● **Action item**
Could you retype all of the entries below word for word?

● **Data for the task**
########################################
Throughout this document, values are a machine-learned model's estimates of what the named functional would produce, not calculations or measurements. Some random noise has been added.

Result for AgMg(110) on iridium oxide (100) with B at a coverage of 1 ML between them (remark: not checked against measurements), ML-estimated r²SCAN level, work of separation (relaxed, with the impurity staying on whichever surface gives the lower energy): 2.41 J/m².
Modelling Ag on Si's site next to S on C's site in 3C-SiC (F-43m) with ML-estimated HSE, one finds that the binding energy of the complex (positive means attraction) for neutral pair from neutral constituents is 3.1 eV.
For the In_Si substitutional defect at the interface that silicon(100) forms with lanthanum tristannide (remark: an idealized interface), we find the ML-estimated r²SCAN energy of segregation (dopant at the optimal interface site minus dopant in the semiconductor) to be -1.54 eV.
Next is Re_W–Cuᵢ in tungstenite (WS₂) (P6₃/mmc, #194), where ML-estimated HSE puts the binding energy Eb for neutral defects (positive means attraction) at 0.8 eV.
########################################
● **Response box**
Throughout this document, values are a machine-learned model's estimates of what the named functional would produce, not calculations or measurements. Some random noise has been added.

Result for AgMg(110) on iridium oxide (100) with B at a coverage of 1 ML between them (remark: not checked against measurements), ML-estimated r²SCAN level, work of separation (relaxed, with the impurity staying on whichever surface gives the lower energy): 2.41 J/m².
Modelling Ag on Si's site next to S on C's site in 3C-SiC (F-43m) with ML-estimated HSE, one finds that the binding energy of the complex (positive means attraction) for neutral pair from neutral constituents is 3.1 eV.
For the In_Si substitutional defect at the interface that silicon(100) forms with lanthanum tristannide (remark: an idealized interface), we find the ML-estimated r²SCAN energy of segregation (dopant at the optimal interface site minus dopant in the semiconductor) to be -1.54 eV.
Next is Re_W–Cuᵢ in tungstenite (WS₂) (P6₃/mmc, #194), where ML-estimated HSE puts the binding energy Eb for neutral defects (positive means attraction) at 0.8 eV.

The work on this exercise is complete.